**THE TASK**
Once you reach the line containing "0.95 J m-2 |" in the entries below, write out that line and each one after it down to the line containing "φ 5.36 eV |", exactly and with nothing added.

**AVAILABLE RECORDS**

| Formula | Symmetry | System | Method | Remark | Result |
|---|---|---|---|---|---|
| Ca2SiO4 (100) (Pnma) deposited on CuGaO2 (01-12) (R-3m) | - | - | ML-r2SCAN+rVV10 | this method failed a lab check | work of separation 0.95 J m-2 |
| PaTi6Si3 | C2/m | - | ML-r2SCAN meta-GGA | - | predicted E_g 0.00 eV |
| GaPt5 | P-3m1 | (10-13) surface | ML-r2SCAN meta-GGA | - | work function φ 5.36 eV |
| BaCaHgAs2 | Cmc21 | - | ML-r2SCAN+rVV10 | - | electron effective mass m* 0.137 mₑ |
| ZrTiS4 bilayer | - | - | ML-r2SCAN+rVV10 | this method failed a lab check | work of separation 0.296 J m-2 |
| iridium (Ir) | Im-3m | dilute Sr impurity | ML-r2SCAN meta-GGA | - | solution energy relative to the elemental solute 3.49 eV |
| yttrium hexaboride (YB6) | Pm-3m | - | ML-r2SCAN meta-GGA | - | electrical resistivity at 300 K 11.3 μΩ·cm |
| FeLu2O4 | C2/m | Lu–Fe antisite pair, charge: 0 | ML-r2SCAN meta-GGA | - | swap energy ΔE_swap for two nearby atoms 1.27 eV |
| CuCr2F8 | P21/c | Cr and Cu on each other's sites, charge: 0 | ML-r2SCAN meta-GGA | - | swap energy ΔE_swap for two nearby atoms 1.53 eV |
| Na0.5K0.5TaO3/Ba0.5Ca0.5Sn0.25Ge0.75O3 heterojunction, coherently strained to (001)-oriented SrTiO3 | - | - | an ML model of a dielectric-dependent hybrid+SOC | this method failed a lab check | E_v(K0.5Na0.5TaO3) - E_v(Ba0.5Ca0.5Sn0.25Ge0.75O3) -0.16 eV |
| U2AgAsTe5 | Pnma | - | ML-r2SCAN meta-GGA | without LO-TO splitting | maximum zone-center phonon frequency (no LO-TO splitting) 188 cm^-1 |
| Ti6N | P-31m | - | ML-r2SCAN meta-GGA | without LO-TO splitting | maximum zone-center phonon frequency (no LO-TO splitting) 597 cm^-1 |
| CaY2S4 | Pnma | terbium atom occupying a calcium lattice site, under the most favorable growth conditions for the defect | ML-r2SCAN with HSE06 band edges | further charges may be stable | E_form (E_F at midgap) -1.13 eV |
| CoWMo | I4mm | - | ML-r2SCAN meta-GGA | - | ω_p 4.87 eV |
| CaBi2O6 | P4122 | - | ML-r2SCAN meta-GGA | - | electronic dielectric constant 5.12 |
| PbZrO4 | Pc | - | ML-r2SCAN meta-GGA | without LO-TO splitting | maximum zone-center phonon frequency (no LO-TO splitting) 697 cm^-1 |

**REPLY TO THE EXERCISE**
| Ca2SiO4 (100) (Pnma) deposited on CuGaO2 (01-12) (R-3m) | - | - | ML-r2SCAN+rVV10 | this method failed a lab check | work of separation 0.95 J m-2 |
| PaTi6Si3 | C2/m | - | ML-r2SCAN meta-GGA | - | predicted E_g 0.00 eV |
| GaPt5 | P-3m1 | (10-13) surface | ML-r2SCAN meta-GGA | - | work function φ 5.36 eV |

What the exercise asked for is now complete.